Task objective: Search the entries for the word "predicted". Copy every line that holds it.
::: Supplied entries
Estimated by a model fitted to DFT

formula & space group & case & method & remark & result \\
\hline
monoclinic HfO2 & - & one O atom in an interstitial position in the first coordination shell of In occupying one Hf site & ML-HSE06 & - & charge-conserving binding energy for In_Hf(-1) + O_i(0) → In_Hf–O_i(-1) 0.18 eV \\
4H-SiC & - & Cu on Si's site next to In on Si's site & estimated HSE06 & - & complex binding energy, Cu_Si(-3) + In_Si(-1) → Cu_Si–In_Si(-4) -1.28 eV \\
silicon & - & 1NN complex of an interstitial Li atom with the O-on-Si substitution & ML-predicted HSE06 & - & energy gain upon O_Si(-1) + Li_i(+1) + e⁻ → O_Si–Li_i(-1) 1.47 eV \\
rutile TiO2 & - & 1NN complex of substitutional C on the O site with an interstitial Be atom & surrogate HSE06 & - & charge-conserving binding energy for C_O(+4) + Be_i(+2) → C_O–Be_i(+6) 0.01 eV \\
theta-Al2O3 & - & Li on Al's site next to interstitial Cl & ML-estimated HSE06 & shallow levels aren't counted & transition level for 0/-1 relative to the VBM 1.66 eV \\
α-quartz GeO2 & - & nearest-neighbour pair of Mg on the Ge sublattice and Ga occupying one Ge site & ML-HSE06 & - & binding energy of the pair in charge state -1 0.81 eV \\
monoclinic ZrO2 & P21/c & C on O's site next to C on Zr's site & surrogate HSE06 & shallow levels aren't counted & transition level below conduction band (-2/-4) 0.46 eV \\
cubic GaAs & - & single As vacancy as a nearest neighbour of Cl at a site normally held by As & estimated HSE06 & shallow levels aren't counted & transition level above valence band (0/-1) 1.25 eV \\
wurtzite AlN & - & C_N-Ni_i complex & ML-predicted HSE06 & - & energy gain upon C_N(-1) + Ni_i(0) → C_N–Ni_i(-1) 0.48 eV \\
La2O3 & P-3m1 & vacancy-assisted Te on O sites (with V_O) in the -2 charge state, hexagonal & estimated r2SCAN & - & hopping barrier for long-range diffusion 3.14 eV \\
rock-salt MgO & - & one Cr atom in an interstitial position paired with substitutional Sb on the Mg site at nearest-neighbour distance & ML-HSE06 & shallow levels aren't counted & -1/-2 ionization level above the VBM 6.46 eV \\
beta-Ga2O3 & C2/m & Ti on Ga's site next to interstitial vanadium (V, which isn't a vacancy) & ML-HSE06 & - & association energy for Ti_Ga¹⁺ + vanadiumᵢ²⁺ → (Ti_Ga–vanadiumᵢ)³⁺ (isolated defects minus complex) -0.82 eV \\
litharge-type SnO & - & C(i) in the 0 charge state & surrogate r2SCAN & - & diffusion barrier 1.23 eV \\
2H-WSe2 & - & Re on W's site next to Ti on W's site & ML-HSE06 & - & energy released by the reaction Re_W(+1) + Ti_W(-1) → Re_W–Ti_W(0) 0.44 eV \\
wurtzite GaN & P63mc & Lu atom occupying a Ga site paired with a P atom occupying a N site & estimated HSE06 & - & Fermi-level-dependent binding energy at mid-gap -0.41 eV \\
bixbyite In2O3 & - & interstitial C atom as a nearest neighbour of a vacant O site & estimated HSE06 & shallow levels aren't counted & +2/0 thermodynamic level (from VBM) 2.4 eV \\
::::::
Solved exercise:
silicon & - & 1NN complex of an interstitial Li atom with the O-on-Si substitution & ML-predicted HSE06 & - & energy gain upon O_Si(-1) + Li_i(+1) + e⁻ → O_Si–Li_i(-1) 1.47 eV \\
wurtzite AlN & - & C_N-Ni_i complex & ML-predicted HSE06 & - & energy gain upon C_N(-1) + Ni_i(0) → C_N–Ni_i(-1) 0.48 eV \\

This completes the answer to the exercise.